_WORK INSTRUCTIONS_
Only an exact repetition of every entry counts as the answer.

_AVAILABLE RECORDS_
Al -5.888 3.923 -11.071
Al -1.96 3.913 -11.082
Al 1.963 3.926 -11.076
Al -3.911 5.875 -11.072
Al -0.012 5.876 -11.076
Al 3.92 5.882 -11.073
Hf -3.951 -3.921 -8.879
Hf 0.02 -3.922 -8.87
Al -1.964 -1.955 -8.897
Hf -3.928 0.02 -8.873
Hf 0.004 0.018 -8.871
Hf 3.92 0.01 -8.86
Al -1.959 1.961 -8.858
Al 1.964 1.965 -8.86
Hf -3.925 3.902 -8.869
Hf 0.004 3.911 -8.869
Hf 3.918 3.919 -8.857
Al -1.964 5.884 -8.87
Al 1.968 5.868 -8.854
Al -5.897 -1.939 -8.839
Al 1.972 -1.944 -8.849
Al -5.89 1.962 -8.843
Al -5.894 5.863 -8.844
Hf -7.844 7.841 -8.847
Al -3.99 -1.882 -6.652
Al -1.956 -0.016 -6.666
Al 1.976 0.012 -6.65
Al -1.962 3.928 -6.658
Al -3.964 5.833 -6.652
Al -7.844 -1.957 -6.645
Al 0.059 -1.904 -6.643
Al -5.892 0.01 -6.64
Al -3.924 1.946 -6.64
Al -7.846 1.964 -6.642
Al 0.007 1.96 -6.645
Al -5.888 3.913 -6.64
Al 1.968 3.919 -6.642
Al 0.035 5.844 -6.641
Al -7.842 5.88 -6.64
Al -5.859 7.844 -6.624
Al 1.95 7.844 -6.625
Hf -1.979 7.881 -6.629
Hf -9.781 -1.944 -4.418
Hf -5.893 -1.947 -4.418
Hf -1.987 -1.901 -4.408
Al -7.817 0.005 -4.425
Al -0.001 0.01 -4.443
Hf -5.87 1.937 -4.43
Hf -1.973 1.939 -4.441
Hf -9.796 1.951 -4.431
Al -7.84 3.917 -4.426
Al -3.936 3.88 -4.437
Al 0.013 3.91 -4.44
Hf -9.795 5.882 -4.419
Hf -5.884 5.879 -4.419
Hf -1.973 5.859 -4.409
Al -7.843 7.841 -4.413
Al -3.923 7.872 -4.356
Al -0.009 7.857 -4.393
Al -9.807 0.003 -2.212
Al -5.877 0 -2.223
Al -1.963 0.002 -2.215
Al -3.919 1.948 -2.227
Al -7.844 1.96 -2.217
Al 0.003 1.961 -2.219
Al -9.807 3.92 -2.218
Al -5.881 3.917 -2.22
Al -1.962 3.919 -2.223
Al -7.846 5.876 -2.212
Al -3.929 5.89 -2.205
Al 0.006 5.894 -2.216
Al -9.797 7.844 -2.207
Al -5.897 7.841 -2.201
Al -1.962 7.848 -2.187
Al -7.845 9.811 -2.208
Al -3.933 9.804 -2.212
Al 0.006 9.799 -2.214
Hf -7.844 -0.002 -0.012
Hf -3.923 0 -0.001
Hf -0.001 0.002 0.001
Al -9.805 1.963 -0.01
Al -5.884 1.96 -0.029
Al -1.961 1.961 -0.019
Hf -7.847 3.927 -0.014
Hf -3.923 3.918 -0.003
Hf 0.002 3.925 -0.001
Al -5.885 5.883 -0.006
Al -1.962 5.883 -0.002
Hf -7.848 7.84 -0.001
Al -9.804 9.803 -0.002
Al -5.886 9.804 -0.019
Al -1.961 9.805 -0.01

_RESULT OF THIS TASK_
Al -5.888 3.923 -11.071
Al -1.96 3.913 -11.082
Al 1.963 3.926 -11.076
Al -3.911 5.875 -11.072
Al -0.012 5.876 -11.076
Al 3.92 5.882 -11.073
Hf -3.951 -3.921 -8.879
Hf 0.02 -3.922 -8.87
Al -1.964 -1.955 -8.897
Hf -3.928 0.02 -8.873
Hf 0.004 0.018 -8.871
Hf 3.92 0.01 -8.86
Al -1.959 1.961 -8.858
Al 1.964 1.965 -8.86
Hf -3.925 3.902 -8.869
Hf 0.004 3.911 -8.869
Hf 3.918 3.919 -8.857
Al -1.964 5.884 -8.87
Al 1.968 5.868 -8.854
Al -5.897 -1.939 -8.839
Al 1.972 -1.944 -8.849
Al -5.89 1.962 -8.843
Al -5.894 5.863 -8.844
Hf -7.844 7.841 -8.847
Al -3.99 -1.882 -6.652
Al -1.956 -0.016 -6.666
Al 1.976 0.012 -6.65
Al -1.962 3.928 -6.658
Al -3.964 5.833 -6.652
Al -7.844 -1.957 -6.645
Al 0.059 -1.904 -6.643
Al -5.892 0.01 -6.64
Al -3.924 1.946 -6.64
Al -7.846 1.964 -6.642
Al 0.007 1.96 -6.645
Al -5.888 3.913 -6.64
Al 1.968 3.919 -6.642
Al 0.035 5.844 -6.641
Al -7.842 5.88 -6.64
Al -5.859 7.844 -6.624
Al 1.95 7.844 -6.625
Hf -1.979 7.881 -6.629
Hf -9.781 -1.944 -4.418
Hf -5.893 -1.947 -4.418
Hf -1.987 -1.901 -4.408
Al -7.817 0.005 -4.425
Al -0.001 0.01 -4.443
Hf -5.87 1.937 -4.43
Hf -1.973 1.939 -4.441
Hf -9.796 1.951 -4.431
Al -7.84 3.917 -4.426
Al -3.936 3.88 -4.437
Al 0.013 3.91 -4.44
Hf -9.795 5.882 -4.419
Hf -5.884 5.879 -4.419
Hf -1.973 5.859 -4.409
Al -7.843 7.841 -4.413
Al -3.923 7.872 -4.356
Al -0.009 7.857 -4.393
Al -9.807 0.003 -2.212
Al -5.877 0 -2.223
Al -1.963 0.002 -2.215
Al -3.919 1.948 -2.227
Al -7.844 1.96 -2.217
Al 0.003 1.961 -2.219
Al -9.807 3.92 -2.218
Al -5.881 3.917 -2.22
Al -1.962 3.919 -2.223
Al -7.846 5.876 -2.212
Al -3.929 5.89 -2.205
Al 0.006 5.894 -2.216
Al -9.797 7.844 -2.207
Al -5.897 7.841 -2.201
Al -1.962 7.848 -2.187
Al -7.845 9.811 -2.208
Al -3.933 9.804 -2.212
Al 0.006 9.799 -2.214
Hf -7.844 -0.002 -0.012
Hf -3.923 0 -0.001
Hf -0.001 0.002 0.001
Al -9.805 1.963 -0.01
Al -5.884 1.96 -0.029
Al -1.961 1.961 -0.019
Hf -7.847 3.927 -0.014
Hf -3.923 3.918 -0.003
Hf 0.002 3.925 -0.001
Al -5.885 5.883 -0.006
Al -1.962 5.883 -0.002
Hf -7.848 7.84 -0.001
Al -9.804 9.803 -0.002
Al -5.886 9.804 -0.019
Al -1.961 9.805 -0.01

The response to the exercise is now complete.